• INSTRUCTIONS FOR THE TASK
From the records below, transcribe exactly the lines that begin at the line with "N -0.211 9.949 9.015" and end at the line with "N 7.757 7.35 9.883", both included.

Saved entries:
Ga 9.299 5.324 1.551
Ga 6.132 5.42 1.631
Ga 2.897 5.546 1.607
N 9.318 7.279 1.631
N 12.534 7.382 1.585
Ga 9.364 0.186 1.746
Ga 2.971 0.295 1.7
N 2.932 2.259 1.665
N 6.144 7.362 1.683
N 2.903 7.471 1.66
N 9.385 2.125 1.772
Ga 6.208 0.251 1.886
Ga 12.503 2.82 3.436
N 6.132 4.735 3.449
N 9.34 4.748 3.432
N 2.954 4.822 3.424
N 12.495 4.78 3.362
Ga 12.521 7.999 3.425
N 12.528 9.963 3.386
Ga 6.202 2.758 3.454
Ga 2.969 2.873 3.492
Ga 9.341 7.936 3.469
Ga 2.931 8.03 3.506
Ga 6.158 7.972 3.526
N 9.356 9.894 3.546
N 2.962 9.989 3.503
Ga 9.391 2.8 3.555
N 6.159 9.931 3.641
Ga 1.337 5.428 4.348
Ga 1.347 0.246 4.377
Ga 10.966 0.201 4.395
N 1.371 2.203 4.376
N 4.576 2.19 4.378
N 10.974 2.158 4.442
Ga 4.545 5.416 4.382
Ga 7.75 5.378 4.378
Ga 10.934 5.406 4.356
N 7.749 7.328 4.427
N 1.351 7.378 4.418
N 4.535 7.369 4.42
N 10.951 7.352 4.399
Ga 4.536 0.234 4.456
Ga 7.792 0.203 4.477
N 7.777 2.159 4.454
Ga 1.366 2.828 6.215
Ga 4.577 2.829 6.224
N 1.361 4.782 6.2
N 4.557 4.779 6.227
N 7.752 4.766 6.233
N 10.934 4.77 6.215
Ga 10.95 7.99 6.238
N 10.953 9.944 6.244
N 1.368 9.964 6.227
Ga 7.761 2.816 6.266
Ga 10.944 2.816 6.254
Ga 1.365 8.007 6.254
Ga 4.544 8 6.261
Ga 7.756 7.982 6.26
N 7.763 9.935 6.298
N 4.545 9.955 6.278
N 2.971 2.186 7.128
Ga 2.951 5.42 7.13
Ga 6.159 5.411 7.144
N -0.204 2.178 7.171
N 6.158 2.177 7.164
N 9.352 2.176 7.192
Ga 9.35 5.404 7.153
Ga 12.514 5.414 7.152
N -0.201 7.366 7.217
N 2.952 7.374 7.211
N 6.141 7.362 7.178
N 9.36 7.354 7.171
Ga -0.209 10.594 7.163
Ga 2.949 10.601 7.155
Ga 6.154 10.591 7.153
Ga 9.368 10.589 7.167
Ga 2.965 2.833 8.947
Ga -0.226 2.829 8.985
Ga 6.169 2.833 8.981
Ga 9.347 2.826 9.019
N -0.219 4.783 9.006
N 2.955 4.787 8.978
N 6.165 4.783 8.999
N 9.35 4.774 9.009
Ga 6.147 7.998 9.004
Ga 9.37 8 8.993
N -0.211 9.949 9.015
N 2.958 9.961 9.015
N 6.152 9.951 8.998
N 9.359 9.956 9.009
Ga -0.191 7.997 9.062
Ga 2.95 8.008 9.057
N 1.381 2.17 9.872
N 4.564 2.173 9.879
Ga 1.369 5.446 9.912
Ga 4.556 5.433 9.869
Ga 7.767 5.398 9.934
N 7.757 7.35 9.883
Ga 1.359 10.582 9.908
Ga 4.569 10.591 9.864
Ga 7.753 10.621 9.864
Ga 10.941 10.603 9.928
N 7.74 2.204 9.96
N 10.934 2.191 9.955
Ga 10.928 5.403 9.958
N 4.551 7.387 9.999
N 10.947 7.357 9.973
N 1.398 7.394 10.097
Ga 1.349 2.887 11.636
Ga 4.567 2.879 11.652
N 1.362 4.831 11.736
N 4.557 4.818 11.695
Ga 7.783 8.022 11.657
N 7.726 9.971 11.68
Ga 7.737 2.849 11.804
Ga 10.94 2.848 11.785
N 7.782 4.788 11.816
N 10.909 4.791 11.819
Ga 10.954 7.991 11.79
N 1.389 9.914 11.809
N 4.555 9.927 11.788
N 10.947 9.944 11.758
Ga 4.554 7.965 11.851
Ga 1.392 7.968 12.021
Ga 2.962 10.706 12.403
N 2.955 2.216 12.534
N -0.16 2.143 12.62
Ga 6.174 10.602 12.574
Ga 9.334 10.587 12.616
N 9.336 2.148 12.66
N 6.09 2.151 12.71
Ga 2.97 5.398 12.681
Ga 6.148 5.354 12.674
N 6.243 7.364 12.674
N 9.31 7.425 12.681
Ga -0.227 10.558 12.732
Ga -0.224 5.361 12.783
Ga 9.354 5.437 12.826
N -0.248 7.319 12.931
N 3.09 7.367 13.106
H 9.366 2.43 13.643
Si 2.893 2.838 14.204
O 2.915 4.418 14.179
O 5.959 4.384 14.209
O 9.048 9.777 14.205
Si 0.039 2.742 14.264
Si 5.751 2.807 14.334
O -0.135 4.327 14.275
Si 6.391 7.87 14.322
Si 9.219 8.184 14.281
O -0.159 9.619 14.29
O 6.185 9.575 14.281
Si 12.17 8.089 14.544
O 9.517 5.095 14.6
O 1.515 2.227 14.774
O 4.271 2.269 14.811
Si 3.565 7.521 14.885
O 11.638 1.913 15.05
O 5.162 7.139 15.023
O 7.836 7.593 14.963
O 10.613 7.826 14.962
H 6.57 10.091 15.016
O 6.663 2.034 15.394
O 3.601 9.03 15.55
O 2.782 6.487 15.823
O 0.157 7.383 15.784
Si 9.364 4.703 16.159
O 7.907 4.051 16.364
Si 11.374 2.295 16.606
O 10.405 3.554 16.599
Si 7.28 2.647 16.784
O 8.236 1.413 17.115
O 0.054 2.713 17.244
Si 3.813 9.259 17.207
O 9.517 5.849 17.278
O 10.776 1.035 17.405
Si 0.042 7.612 17.407
Si 2.741 6.468 17.472
O 0.296 9.202 17.588
O 2.683 10.35 17.569
O 3.603 7.788 17.856
O 5.222 9.734 17.888
O 6.287 2.969 17.99
O 1.217 6.645 17.968
O 3.391 5.162 18.148
Si 9.359 1.055 18.191
O 11.416 7.269 18.172
Si 1.362 10.03 18.468
Si 10.061 6.523 18.645
Si 0.409 2.545 18.818
O 9.061 9.989 18.777
O 0.786 1.007 19.1
O 1.605 3.529 19.131
O 8.883 7.493 19.163
O 9.365 2.231 19.302
O 4.122 2.846 19.291
Si 3.081 4.069 19.322
Si 5.707 2.604 19.452
Si 5.594 9.903 19.512
O 1.806 9.024 19.624
O 11.887 2.97 19.716
O 6.025 1.065 19.771
Si 8.52 8.904 19.83
O 10.404 5.593 19.946
O 6.895 9.022 19.949
Si 10.55 2.402 20.406
O 4.274 9.611 20.423
O 6.341 3.483 20.659
O 3.161 4.695 20.802
O 3.296 7.272 20.839
Si 2.892 8.817 20.779
O 10.864 0.922 20.939
O 8.139 5.351 21.191
O 5.478 5.895 21.243
O 9.376 9.116 21.213
Si 9.736 5.073 21.337
O 10.038 3.485 21.482
Si 6.656 4.81 21.523
Si 3.873 5.945 21.491
O 12.045 9.022 21.765
Si 10.681 9.922 21.777
O 2.058 9.2 22.105
O 10.327 5.744 22.726
Si 0.578 9.33 22.764
O 6.628 4.603 23.147
O 3.446 5.896 23.075
O 0.332 10.922 23.113
O 10.514 10.428 23.304
O 8.206 11.132 23.831
O 2.657 0.981 23.889
O 5.44 11.11 23.911
O 8.227 6.5 24.011
Si 9.842 6.433 24.115
O 0.557 8.468 24.134
O 5.635 6.779 24.172
Si 9.756 1.051 24.285
Si 1.099 1.331 24.266
Si 6.853 5.734 24.272
Si 4.029 6.727 24.317
O 10.123 2.61 24.384
O 0.846 2.912 24.385
O 10.385 7.905 24.369
Si 4.065 1.335 24.544
O 3.54 8.229 24.488
H 7.05 8.739 24.45
Si 6.865 1.201 24.585
O 4.213 2.943 24.627
O 6.886 2.77 24.823
H 0.629 6.008 24.992

A periodic cell (Ga80H4N79O70Si35, charge +2, net moment 1 μB), relaxed in r2SCAN:
268
Lattice="12.7344 0 0 0 10.3688 0 -0.7418 0.9081 25.2844" pbc="T T T"
N 10.907 4.751 0.418
Ga 10.974 2.803 0.596
N 4.579 4.894 0.647
Ga 7.756 8.01 0.647
Ga 10.948 7.975 0.61
Ga 1.393 8.089 0.6
N 10.862 9.945 0.611
N 1.482 10.087 0.593
Ga 1.389 2.851 0.695
N 7.7 4.549 0.702
N 1.403 4.795 0.67
Ga 7.752 2.636 0.798
Ga 4.486 2.989 0.765
Ga 4.551 8.075 0.786
N 4.638 10.059 0.791
N 7.708 10.067 0.905
Ga 12.542 0.276 1.511
Ga 9.353 5.375 1.537
Ga 12.492 5.475 1.482
N 9.396 2.166 1.636
N 12.529 2.224 1.598
Ga 2.953 5.537 1.614
N 9.336 7.34 1.581
N 12.547 7.426 1.573
Ga 9.408 0.227 1.734
Ga 2.981 0.306 1.698
N 2.998 2.263 1.678
Ga 6.183 5.45 1.656
N 6.187 7.405 1.65
N 2.931 7.472 1.659
O 6.132 2.207 1.825
Ga 6.129 0.208 1.857
N 12.511 4.817 3.342
Ga 12.52 2.858 3.436
N 2.973 4.838 3.427
N 9.352 4.794 3.392
Ga 12.534 8.033 3.425
N 12.534 9.996 3.365
Ga 2.963 2.889 3.517
Ga 9.37 2.851 3.485
N 6.157 4.807 3.47
Ga 6.169 8.004 3.528
Ga 9.357 7.98 3.454
Ga 2.946 8.052 3.507
N 9.36 9.942 3.507
N 2.976 10.009 3.488
N 6.153 9.971 3.608
Ga 6.164 2.892 3.662
Ga 10.974 0.238 4.389
Ga 1.356 0.268 4.382
N 1.367 2.224 4.373
N 4.553 2.217 4.42
N 7.782 2.196 4.4
N 10.947 2.198 4.374
Ga 7.783 5.438 4.393
Ga 10.953 5.438 4.35
Ga 1.351 5.455 4.354
Ga 4.544 5.463 4.409
N 1.361 7.404 4.399
N 4.551 7.405 4.404
N 7.77 7.379 4.402
N 10.956 7.386 4.368
Ga 7.789 0.235 4.461
Ga 4.534 0.261 4.476
Ga 1.365 2.848 6.23
Ga 10.937 2.839 6.231
N 1.366 4.802 6.183
N 4.564 4.802 6.223
N 7.765 4.789 6.211
N 10.936 4.793 6.182
Ga 10.957 8.016 6.236
N 1.371 9.983 6.203
N 10.953 9.971 6.21
Ga 7.775 2.839 6.272
Ga 4.556 2.852 6.28
Ga 1.372 8.028 6.256
Ga 4.55 8.024 6.275
Ga 7.764 8.015 6.266
N 4.549 9.976 6.266
N 7.763 9.968 6.261
N 2.957 2.199 7.13
N 6.168 2.199 7.141
N 12.515 2.196 7.135
Ga 2.952 5.439 7.144
N 9.368 7.376 7.145
N 9.357 2.194 7.163
Ga 6.169 5.431 7.156
Ga 9.36 5.425 7.158
Ga 12.517 5.432 7.151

• RESULT OF THE EXERCISE
N -0.211 9.949 9.015
N 2.958 9.961 9.015
N 6.152 9.951 8.998
N 9.359 9.956 9.009
Ga -0.191 7.997 9.062
Ga 2.95 8.008 9.057
N 1.381 2.17 9.872
N 4.564 2.173 9.879
Ga 1.369 5.446 9.912
Ga 4.556 5.433 9.869
Ga 7.767 5.398 9.934
N 7.757 7.35 9.883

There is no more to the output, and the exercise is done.